Work item. Set down exactly, from the records below, the line with "W 8.233 10.496 6.575" through the line with "Mo 9.903 17.154 13.133", and nothing else.

[Saved entries]
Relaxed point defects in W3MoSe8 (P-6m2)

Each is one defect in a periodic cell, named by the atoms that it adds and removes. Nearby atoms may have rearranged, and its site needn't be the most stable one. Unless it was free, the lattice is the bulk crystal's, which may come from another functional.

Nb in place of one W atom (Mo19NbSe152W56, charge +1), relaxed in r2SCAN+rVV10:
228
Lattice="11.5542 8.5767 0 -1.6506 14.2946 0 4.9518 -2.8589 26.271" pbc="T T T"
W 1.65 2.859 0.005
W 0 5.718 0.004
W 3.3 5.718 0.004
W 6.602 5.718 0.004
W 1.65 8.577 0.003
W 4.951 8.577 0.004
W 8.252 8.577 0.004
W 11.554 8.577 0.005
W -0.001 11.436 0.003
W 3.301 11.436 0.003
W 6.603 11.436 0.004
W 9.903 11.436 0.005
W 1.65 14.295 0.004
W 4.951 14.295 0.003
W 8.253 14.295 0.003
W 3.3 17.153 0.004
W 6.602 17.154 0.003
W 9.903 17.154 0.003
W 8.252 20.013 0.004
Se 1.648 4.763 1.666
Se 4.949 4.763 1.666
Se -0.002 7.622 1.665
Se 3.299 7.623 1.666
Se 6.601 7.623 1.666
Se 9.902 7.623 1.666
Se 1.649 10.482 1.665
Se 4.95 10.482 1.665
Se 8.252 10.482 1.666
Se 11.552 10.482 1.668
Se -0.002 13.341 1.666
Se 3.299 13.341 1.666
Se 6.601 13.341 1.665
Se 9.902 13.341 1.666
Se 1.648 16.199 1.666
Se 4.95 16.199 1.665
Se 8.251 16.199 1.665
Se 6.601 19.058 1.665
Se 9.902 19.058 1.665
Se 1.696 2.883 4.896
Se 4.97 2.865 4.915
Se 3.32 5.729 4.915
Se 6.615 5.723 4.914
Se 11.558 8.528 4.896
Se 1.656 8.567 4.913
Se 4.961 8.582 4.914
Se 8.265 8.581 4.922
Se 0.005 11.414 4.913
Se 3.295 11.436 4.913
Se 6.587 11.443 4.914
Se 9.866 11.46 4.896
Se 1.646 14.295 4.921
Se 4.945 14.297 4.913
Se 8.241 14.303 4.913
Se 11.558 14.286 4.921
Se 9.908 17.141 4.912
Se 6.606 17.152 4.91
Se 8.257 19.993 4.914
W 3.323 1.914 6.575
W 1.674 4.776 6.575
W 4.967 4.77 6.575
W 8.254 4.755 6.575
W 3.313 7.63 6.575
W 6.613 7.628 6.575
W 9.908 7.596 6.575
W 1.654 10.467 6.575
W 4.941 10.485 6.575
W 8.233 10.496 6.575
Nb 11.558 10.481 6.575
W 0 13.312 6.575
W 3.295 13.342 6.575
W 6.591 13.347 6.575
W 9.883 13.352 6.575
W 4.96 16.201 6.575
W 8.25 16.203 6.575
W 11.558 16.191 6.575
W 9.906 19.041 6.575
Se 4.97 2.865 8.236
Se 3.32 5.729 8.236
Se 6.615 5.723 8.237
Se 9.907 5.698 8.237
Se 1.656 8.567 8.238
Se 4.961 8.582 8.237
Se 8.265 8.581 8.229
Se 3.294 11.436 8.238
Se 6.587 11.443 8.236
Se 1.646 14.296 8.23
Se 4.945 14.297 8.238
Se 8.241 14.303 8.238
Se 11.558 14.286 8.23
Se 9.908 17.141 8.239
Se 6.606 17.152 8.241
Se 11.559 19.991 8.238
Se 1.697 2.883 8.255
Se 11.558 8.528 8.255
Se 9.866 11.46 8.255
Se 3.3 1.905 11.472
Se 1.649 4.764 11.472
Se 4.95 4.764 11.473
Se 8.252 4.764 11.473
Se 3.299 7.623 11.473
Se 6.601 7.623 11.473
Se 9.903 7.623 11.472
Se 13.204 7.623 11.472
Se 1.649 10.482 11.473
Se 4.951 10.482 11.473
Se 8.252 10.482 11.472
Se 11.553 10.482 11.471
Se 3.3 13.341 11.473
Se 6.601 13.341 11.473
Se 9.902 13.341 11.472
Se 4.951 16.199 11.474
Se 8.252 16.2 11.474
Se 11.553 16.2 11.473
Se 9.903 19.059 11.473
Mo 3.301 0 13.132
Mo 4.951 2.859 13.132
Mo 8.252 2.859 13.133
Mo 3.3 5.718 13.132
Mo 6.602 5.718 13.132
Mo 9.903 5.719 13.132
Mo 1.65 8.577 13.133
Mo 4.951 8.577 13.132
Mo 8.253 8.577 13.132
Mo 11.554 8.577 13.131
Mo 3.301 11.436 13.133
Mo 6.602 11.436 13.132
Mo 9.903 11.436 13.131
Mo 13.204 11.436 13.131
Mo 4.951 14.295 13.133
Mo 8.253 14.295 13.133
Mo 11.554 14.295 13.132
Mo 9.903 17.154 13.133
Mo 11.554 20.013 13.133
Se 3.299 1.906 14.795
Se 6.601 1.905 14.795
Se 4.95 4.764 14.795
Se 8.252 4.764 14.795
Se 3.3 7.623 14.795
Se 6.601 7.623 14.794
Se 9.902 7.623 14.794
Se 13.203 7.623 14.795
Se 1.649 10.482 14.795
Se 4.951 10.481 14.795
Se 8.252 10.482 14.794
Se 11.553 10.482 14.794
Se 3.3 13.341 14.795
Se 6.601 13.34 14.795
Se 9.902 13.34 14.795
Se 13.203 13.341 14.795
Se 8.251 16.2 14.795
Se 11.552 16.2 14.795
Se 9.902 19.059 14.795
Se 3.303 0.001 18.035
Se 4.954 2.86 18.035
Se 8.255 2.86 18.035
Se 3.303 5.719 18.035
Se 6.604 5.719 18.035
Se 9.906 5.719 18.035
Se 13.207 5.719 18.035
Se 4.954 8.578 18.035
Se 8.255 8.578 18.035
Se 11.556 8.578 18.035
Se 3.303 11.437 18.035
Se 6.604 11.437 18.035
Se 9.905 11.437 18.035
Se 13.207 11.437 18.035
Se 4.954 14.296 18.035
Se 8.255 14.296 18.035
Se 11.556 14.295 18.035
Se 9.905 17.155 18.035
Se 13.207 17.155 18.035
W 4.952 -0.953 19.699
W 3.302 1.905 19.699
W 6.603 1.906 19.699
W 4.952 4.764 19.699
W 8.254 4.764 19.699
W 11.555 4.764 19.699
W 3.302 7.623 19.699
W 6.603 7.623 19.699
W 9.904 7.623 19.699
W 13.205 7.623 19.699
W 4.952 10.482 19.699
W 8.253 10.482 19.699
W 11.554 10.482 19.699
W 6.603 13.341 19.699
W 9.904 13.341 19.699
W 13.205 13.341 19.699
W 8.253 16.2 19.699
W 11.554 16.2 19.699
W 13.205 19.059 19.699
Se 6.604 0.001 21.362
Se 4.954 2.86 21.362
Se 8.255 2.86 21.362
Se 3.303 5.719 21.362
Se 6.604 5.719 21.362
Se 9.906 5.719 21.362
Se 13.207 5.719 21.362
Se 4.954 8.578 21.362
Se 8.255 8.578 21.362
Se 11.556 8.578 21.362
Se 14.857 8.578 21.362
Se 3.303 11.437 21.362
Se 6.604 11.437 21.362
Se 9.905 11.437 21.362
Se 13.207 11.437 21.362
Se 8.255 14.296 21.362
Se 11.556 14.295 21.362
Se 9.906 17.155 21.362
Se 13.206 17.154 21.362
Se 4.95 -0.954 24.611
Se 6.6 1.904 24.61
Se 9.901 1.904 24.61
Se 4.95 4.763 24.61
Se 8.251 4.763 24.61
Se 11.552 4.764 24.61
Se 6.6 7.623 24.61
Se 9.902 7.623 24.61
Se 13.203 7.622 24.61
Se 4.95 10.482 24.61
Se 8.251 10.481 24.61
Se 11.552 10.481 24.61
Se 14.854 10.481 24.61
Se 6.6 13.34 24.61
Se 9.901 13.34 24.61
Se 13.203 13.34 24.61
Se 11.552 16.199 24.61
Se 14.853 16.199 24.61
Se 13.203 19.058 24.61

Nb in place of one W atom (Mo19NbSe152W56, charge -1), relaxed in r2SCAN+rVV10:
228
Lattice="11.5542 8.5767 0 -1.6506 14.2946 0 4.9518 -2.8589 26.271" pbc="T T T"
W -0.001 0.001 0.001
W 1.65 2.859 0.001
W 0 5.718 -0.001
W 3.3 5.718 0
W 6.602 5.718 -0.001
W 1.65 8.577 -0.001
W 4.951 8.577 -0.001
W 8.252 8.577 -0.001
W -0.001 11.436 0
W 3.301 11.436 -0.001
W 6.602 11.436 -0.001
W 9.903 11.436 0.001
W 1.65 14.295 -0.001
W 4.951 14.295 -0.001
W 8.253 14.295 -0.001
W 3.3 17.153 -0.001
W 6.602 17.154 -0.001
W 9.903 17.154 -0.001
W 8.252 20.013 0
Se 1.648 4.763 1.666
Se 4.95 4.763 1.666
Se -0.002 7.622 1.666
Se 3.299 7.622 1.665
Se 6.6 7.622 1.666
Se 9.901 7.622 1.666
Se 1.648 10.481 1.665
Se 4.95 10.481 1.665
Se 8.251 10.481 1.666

Answer to this problem.
W 8.233 10.496 6.575
Nb 11.558 10.481 6.575
W 0 13.312 6.575
W 3.295 13.342 6.575
W 6.591 13.347 6.575
W 9.883 13.352 6.575
W 4.96 16.201 6.575
W 8.25 16.203 6.575
W 11.558 16.191 6.575
W 9.906 19.041 6.575
Se 4.97 2.865 8.236
Se 3.32 5.729 8.236
Se 6.615 5.723 8.237
Se 9.907 5.698 8.237
Se 1.656 8.567 8.238
Se 4.961 8.582 8.237
Se 8.265 8.581 8.229
Se 3.294 11.436 8.238
Se 6.587 11.443 8.236
Se 1.646 14.296 8.23
Se 4.945 14.297 8.238
Se 8.241 14.303 8.238
Se 11.558 14.286 8.23
Se 9.908 17.141 8.239
Se 6.606 17.152 8.241
Se 11.559 19.991 8.238
Se 1.697 2.883 8.255
Se 11.558 8.528 8.255
Se 9.866 11.46 8.255
Se 3.3 1.905 11.472
Se 1.649 4.764 11.472
Se 4.95 4.764 11.473
Se 8.252 4.764 11.473
Se 3.299 7.623 11.473
Se 6.601 7.623 11.473
Se 9.903 7.623 11.472
Se 13.204 7.623 11.472
Se 1.649 10.482 11.473
Se 4.951 10.482 11.473
Se 8.252 10.482 11.472
Se 11.553 10.482 11.471
Se 3.3 13.341 11.473
Se 6.601 13.341 11.473
Se 9.902 13.341 11.472
Se 4.951 16.199 11.474
Se 8.252 16.2 11.474
Se 11.553 16.2 11.473
Se 9.903 19.059 11.473
Mo 3.301 0 13.132
Mo 4.951 2.859 13.132
Mo 8.252 2.859 13.133
Mo 3.3 5.718 13.132
Mo 6.602 5.718 13.132
Mo 9.903 5.719 13.132
Mo 1.65 8.577 13.133
Mo 4.951 8.577 13.132
Mo 8.253 8.577 13.132
Mo 11.554 8.577 13.131
Mo 3.301 11.436 13.133
Mo 6.602 11.436 13.132
Mo 9.903 11.436 13.131
Mo 13.204 11.436 13.131
Mo 4.951 14.295 13.133
Mo 8.253 14.295 13.133
Mo 11.554 14.295 13.132
Mo 9.903 17.154 13.133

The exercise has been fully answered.